*What you have to do*
Beneath this instruction is a listing; print exactly the lines in it starting at the line that contains "Answer: migration barrier 4.91 eV" and going through the line that contains "Task: estimate the surrogate".

BEGIN

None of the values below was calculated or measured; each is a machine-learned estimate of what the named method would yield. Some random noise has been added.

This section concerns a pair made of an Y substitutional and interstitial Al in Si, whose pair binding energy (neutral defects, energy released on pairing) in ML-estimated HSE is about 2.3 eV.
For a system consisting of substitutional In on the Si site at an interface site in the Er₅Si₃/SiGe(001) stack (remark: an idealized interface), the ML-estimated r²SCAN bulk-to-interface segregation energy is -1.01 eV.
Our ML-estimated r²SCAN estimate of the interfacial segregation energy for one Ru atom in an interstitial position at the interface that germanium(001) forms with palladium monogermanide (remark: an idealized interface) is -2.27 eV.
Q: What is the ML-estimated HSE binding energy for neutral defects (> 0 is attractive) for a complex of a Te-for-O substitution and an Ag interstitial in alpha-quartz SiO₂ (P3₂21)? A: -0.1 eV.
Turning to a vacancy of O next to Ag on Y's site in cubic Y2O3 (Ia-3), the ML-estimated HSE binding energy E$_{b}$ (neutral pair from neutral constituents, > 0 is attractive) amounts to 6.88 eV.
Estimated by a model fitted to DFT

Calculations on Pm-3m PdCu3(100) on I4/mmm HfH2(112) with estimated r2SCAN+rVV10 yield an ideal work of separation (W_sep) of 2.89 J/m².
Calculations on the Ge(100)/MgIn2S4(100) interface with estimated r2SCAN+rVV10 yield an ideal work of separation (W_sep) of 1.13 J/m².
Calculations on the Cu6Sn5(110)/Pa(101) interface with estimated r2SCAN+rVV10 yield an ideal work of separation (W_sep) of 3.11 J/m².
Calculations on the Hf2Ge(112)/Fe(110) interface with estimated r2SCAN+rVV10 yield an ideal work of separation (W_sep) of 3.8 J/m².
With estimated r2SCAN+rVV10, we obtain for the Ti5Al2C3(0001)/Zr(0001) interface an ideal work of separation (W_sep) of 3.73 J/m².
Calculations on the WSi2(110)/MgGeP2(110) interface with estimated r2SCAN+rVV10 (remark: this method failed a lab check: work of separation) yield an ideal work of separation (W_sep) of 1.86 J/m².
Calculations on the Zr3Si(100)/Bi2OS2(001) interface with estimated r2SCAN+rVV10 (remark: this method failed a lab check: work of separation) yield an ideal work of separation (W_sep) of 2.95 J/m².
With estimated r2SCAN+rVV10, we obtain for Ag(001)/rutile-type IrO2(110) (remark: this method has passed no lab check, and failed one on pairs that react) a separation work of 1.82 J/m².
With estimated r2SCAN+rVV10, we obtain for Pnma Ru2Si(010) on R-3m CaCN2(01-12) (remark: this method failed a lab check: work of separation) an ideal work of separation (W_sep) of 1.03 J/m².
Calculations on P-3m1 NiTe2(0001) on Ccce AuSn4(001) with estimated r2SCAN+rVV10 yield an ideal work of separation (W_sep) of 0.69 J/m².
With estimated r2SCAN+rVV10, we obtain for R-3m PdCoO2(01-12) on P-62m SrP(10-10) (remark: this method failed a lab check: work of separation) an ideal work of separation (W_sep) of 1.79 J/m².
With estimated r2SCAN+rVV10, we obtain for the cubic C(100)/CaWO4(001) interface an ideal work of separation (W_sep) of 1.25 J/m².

END
BEGIN

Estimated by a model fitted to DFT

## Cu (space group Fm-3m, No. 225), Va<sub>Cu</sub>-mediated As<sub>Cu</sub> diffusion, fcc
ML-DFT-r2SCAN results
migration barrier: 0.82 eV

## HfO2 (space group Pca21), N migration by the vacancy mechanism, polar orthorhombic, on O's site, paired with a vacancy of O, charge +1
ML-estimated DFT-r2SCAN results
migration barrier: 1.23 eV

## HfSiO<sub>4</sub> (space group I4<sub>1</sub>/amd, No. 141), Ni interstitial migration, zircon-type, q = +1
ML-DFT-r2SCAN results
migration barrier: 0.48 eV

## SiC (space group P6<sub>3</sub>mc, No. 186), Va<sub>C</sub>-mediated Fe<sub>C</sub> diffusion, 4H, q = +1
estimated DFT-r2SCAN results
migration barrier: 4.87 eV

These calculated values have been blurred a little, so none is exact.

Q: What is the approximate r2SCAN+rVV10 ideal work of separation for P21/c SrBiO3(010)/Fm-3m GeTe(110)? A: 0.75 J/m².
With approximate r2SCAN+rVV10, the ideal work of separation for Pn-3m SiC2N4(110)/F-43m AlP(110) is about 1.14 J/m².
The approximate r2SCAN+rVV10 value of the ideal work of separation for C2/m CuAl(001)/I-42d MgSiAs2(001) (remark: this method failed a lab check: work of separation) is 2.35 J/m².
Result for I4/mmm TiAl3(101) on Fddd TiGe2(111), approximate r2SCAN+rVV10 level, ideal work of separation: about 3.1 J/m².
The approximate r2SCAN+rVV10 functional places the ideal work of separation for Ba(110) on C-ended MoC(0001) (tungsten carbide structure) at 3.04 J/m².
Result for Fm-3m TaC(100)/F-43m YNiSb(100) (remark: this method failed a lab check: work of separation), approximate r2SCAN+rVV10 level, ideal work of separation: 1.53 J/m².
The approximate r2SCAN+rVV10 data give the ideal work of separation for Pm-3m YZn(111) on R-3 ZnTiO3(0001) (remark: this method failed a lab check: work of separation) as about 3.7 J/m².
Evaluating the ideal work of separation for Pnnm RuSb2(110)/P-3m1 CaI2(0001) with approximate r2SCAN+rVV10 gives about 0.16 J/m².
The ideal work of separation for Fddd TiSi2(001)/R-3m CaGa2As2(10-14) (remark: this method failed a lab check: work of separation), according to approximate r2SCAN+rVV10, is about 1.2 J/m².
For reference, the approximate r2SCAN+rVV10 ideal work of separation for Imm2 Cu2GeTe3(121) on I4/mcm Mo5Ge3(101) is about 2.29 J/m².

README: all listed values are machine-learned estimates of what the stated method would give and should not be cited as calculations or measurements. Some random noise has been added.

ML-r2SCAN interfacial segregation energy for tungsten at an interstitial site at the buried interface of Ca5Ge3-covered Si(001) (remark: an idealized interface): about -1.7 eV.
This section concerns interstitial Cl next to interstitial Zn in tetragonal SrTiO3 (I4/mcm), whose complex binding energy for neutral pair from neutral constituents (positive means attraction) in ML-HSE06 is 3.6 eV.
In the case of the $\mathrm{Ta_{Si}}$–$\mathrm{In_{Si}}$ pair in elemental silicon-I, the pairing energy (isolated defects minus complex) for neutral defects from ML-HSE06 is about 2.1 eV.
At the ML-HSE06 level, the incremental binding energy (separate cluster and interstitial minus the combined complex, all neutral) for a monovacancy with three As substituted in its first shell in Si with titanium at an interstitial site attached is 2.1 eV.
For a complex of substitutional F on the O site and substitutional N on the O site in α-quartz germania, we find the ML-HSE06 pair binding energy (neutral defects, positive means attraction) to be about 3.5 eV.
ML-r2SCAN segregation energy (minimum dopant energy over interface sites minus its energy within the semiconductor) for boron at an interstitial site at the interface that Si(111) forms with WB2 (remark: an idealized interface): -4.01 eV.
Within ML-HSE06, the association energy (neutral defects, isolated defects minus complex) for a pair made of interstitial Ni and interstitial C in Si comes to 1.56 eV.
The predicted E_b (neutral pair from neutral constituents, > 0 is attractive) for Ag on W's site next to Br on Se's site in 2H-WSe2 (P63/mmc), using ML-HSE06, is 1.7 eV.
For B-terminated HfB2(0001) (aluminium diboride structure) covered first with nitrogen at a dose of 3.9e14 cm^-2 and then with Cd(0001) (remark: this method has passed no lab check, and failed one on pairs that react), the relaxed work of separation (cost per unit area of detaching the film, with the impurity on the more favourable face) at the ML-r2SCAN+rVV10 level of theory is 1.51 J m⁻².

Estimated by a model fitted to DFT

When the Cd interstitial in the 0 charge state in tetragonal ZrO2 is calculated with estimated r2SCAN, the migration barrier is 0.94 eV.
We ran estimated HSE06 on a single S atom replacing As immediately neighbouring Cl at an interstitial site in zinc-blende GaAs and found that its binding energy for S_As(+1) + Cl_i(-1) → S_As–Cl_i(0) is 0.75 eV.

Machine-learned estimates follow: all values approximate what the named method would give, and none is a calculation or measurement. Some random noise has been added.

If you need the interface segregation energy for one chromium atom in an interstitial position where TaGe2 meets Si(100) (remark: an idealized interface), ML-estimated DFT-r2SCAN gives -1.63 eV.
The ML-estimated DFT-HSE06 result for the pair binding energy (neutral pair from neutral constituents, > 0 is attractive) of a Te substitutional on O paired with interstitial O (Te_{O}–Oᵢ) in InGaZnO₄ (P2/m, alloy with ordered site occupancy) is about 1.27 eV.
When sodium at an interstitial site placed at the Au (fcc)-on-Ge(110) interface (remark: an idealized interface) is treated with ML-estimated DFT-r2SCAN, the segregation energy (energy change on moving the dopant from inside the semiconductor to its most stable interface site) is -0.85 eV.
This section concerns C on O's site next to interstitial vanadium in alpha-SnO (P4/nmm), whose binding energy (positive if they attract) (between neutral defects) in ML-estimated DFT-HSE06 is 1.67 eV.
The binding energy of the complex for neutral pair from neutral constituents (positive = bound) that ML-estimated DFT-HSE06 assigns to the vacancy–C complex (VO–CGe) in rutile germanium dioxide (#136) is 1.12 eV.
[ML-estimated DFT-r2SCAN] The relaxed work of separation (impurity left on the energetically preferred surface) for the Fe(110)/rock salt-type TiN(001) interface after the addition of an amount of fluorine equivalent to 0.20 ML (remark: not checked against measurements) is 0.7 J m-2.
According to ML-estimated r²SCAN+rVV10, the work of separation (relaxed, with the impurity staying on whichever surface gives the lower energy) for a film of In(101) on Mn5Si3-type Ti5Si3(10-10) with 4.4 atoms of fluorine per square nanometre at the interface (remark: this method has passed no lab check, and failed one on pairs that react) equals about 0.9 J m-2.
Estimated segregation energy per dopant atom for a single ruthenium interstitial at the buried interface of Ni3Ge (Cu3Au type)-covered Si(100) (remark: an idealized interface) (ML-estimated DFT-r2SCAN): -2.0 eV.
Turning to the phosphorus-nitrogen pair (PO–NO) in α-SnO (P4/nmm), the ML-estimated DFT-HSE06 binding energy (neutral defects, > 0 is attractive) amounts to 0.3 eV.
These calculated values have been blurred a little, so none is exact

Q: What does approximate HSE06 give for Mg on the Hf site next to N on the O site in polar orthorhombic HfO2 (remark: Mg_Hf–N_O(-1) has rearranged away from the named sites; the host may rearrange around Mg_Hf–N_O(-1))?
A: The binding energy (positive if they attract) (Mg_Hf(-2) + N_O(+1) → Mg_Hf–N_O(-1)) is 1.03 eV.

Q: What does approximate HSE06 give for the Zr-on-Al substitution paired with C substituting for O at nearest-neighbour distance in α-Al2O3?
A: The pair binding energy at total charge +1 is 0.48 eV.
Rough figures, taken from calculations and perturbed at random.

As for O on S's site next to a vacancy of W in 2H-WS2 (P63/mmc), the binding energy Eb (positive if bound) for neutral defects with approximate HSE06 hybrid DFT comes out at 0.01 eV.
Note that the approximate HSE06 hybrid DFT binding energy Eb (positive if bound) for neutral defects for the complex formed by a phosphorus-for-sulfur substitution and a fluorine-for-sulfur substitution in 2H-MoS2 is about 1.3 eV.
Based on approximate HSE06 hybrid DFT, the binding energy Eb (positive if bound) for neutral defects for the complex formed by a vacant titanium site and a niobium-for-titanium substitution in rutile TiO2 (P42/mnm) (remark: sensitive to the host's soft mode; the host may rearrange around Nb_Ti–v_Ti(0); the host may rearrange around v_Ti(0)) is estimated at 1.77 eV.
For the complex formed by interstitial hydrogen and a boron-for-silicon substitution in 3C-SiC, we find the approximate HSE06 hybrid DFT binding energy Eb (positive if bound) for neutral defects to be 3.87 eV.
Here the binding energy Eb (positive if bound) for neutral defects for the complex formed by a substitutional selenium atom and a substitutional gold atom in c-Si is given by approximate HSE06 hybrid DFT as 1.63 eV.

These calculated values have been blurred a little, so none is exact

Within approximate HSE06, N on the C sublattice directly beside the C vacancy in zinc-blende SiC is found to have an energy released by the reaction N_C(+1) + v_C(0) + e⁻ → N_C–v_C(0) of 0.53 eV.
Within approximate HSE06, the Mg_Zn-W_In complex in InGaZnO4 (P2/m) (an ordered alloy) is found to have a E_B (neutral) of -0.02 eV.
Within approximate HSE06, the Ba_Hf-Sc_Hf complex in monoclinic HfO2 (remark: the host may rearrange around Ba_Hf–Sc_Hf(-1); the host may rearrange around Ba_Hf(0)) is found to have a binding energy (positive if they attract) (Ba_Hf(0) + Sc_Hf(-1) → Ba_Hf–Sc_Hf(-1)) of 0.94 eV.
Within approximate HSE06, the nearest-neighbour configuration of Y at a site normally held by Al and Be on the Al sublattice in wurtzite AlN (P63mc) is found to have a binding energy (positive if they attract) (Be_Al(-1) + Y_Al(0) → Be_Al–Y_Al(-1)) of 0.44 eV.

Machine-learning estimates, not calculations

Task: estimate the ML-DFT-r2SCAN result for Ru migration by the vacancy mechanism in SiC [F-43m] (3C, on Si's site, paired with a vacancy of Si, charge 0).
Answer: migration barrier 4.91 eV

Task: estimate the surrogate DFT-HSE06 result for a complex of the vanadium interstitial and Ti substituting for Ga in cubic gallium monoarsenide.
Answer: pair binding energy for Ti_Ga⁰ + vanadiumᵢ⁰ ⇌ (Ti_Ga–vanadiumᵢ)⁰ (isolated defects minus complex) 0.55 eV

END

*Final answer*
Answer: migration barrier 4.91 eV

Task: estimate the surrogate DFT-HSE06 result for a complex of the vanadium interstitial and Ti substituting for Ga in cubic gallium monoarsenide.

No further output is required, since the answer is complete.